[WHAT TO DO] The required output is a number: how many lines of the data below include the string "dissociative".

[DATA FOR THIS TASK]
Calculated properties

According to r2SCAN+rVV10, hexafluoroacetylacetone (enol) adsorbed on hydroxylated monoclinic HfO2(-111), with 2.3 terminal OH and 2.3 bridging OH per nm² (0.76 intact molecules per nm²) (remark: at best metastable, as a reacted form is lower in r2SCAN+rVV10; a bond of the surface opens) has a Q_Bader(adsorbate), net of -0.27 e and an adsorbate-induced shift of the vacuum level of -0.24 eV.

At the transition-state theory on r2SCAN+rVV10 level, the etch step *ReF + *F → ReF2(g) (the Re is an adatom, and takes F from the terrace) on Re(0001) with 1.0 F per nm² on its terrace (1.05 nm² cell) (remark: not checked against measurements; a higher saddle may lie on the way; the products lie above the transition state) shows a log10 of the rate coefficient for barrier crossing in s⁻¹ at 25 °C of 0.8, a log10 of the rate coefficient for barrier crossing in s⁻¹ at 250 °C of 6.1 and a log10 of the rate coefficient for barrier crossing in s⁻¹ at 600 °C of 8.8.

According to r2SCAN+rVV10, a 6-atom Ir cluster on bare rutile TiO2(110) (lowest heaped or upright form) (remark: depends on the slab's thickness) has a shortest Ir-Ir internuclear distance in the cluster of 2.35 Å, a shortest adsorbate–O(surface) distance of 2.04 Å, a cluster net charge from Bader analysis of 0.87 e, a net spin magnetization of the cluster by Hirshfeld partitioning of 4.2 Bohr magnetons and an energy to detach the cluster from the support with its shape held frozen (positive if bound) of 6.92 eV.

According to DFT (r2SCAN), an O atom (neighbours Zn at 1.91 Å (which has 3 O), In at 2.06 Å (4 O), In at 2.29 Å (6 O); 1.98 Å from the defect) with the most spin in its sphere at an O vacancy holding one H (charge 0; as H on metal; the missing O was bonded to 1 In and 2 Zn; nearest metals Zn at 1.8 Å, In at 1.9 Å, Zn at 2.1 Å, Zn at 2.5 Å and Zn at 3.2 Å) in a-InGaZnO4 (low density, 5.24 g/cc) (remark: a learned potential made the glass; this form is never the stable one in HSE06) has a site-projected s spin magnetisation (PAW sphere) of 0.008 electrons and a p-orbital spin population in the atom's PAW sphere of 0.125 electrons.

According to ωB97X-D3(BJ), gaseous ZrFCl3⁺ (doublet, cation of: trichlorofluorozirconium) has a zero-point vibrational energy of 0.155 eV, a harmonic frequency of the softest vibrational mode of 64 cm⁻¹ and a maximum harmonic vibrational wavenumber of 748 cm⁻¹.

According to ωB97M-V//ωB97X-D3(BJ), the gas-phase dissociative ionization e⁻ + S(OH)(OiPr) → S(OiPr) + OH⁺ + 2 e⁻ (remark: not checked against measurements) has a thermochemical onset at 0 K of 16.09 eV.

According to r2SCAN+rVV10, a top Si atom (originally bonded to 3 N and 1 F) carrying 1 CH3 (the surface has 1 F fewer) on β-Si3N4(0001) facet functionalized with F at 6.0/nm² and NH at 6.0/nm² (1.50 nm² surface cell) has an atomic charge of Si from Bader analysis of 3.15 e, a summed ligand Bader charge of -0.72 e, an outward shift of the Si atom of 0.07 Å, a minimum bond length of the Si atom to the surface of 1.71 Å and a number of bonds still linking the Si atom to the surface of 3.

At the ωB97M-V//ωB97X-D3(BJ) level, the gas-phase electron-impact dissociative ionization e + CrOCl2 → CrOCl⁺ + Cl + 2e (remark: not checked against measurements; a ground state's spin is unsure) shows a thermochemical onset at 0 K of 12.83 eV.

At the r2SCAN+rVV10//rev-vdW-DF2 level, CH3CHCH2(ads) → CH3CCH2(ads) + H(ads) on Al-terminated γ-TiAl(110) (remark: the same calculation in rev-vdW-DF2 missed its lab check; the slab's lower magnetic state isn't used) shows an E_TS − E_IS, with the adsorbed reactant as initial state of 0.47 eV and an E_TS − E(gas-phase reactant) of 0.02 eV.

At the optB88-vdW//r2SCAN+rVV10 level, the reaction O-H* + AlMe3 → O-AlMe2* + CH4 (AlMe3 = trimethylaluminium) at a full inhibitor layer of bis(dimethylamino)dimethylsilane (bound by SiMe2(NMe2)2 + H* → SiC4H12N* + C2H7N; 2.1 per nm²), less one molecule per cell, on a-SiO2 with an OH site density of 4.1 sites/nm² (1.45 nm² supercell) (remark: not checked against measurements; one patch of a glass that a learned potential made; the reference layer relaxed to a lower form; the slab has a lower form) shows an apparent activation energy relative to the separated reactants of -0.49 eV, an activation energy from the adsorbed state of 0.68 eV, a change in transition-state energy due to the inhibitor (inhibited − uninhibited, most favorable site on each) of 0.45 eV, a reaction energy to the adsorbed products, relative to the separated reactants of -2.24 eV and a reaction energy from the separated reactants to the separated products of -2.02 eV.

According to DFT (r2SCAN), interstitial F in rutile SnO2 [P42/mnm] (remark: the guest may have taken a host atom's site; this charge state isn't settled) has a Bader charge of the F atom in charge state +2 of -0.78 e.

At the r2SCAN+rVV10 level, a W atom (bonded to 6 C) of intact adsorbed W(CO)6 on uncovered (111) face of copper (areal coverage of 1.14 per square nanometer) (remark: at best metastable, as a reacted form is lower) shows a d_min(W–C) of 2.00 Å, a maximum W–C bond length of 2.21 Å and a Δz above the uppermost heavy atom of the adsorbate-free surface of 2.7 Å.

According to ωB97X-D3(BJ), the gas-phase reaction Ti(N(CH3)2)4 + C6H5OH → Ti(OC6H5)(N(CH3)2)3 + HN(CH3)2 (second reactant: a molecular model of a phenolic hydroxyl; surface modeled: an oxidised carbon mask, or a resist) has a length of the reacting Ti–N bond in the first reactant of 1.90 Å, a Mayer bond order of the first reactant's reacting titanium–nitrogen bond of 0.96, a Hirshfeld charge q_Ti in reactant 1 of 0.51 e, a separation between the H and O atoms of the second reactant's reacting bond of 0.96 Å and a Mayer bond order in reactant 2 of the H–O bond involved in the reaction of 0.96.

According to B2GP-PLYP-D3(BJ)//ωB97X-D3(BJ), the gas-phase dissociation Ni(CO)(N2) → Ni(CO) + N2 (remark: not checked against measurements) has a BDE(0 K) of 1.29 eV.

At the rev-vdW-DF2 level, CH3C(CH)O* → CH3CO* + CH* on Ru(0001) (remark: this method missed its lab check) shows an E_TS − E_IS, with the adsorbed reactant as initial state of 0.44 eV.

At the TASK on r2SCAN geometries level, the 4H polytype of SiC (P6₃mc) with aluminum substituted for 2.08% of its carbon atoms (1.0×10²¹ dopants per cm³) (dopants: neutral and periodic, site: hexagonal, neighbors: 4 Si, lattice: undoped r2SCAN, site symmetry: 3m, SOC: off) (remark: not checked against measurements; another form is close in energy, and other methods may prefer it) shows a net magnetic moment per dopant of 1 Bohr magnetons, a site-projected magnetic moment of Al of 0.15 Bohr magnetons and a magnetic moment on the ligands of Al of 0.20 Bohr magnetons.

[FINAL ANSWER] 2